» **Aim of the exercise**:
The answer must consist of every line below containing "space".

» **Data block**:
================================

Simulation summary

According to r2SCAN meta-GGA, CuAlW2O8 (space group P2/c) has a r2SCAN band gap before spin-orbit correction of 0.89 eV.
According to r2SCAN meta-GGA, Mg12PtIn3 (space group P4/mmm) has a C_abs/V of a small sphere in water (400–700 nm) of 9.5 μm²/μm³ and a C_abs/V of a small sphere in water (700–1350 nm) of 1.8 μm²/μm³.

================================

» **Answer to this exercise**:
According to r2SCAN meta-GGA, CuAlW2O8 (space group P2/c) has a r2SCAN band gap before spin-orbit correction of 0.89 eV.
According to r2SCAN meta-GGA, Mg12PtIn3 (space group P4/mmm) has a C_abs/V of a small sphere in water (400–700 nm) of 9.5 μm²/μm³ and a C_abs/V of a small sphere in water (700–1350 nm) of 1.8 μm²/μm³.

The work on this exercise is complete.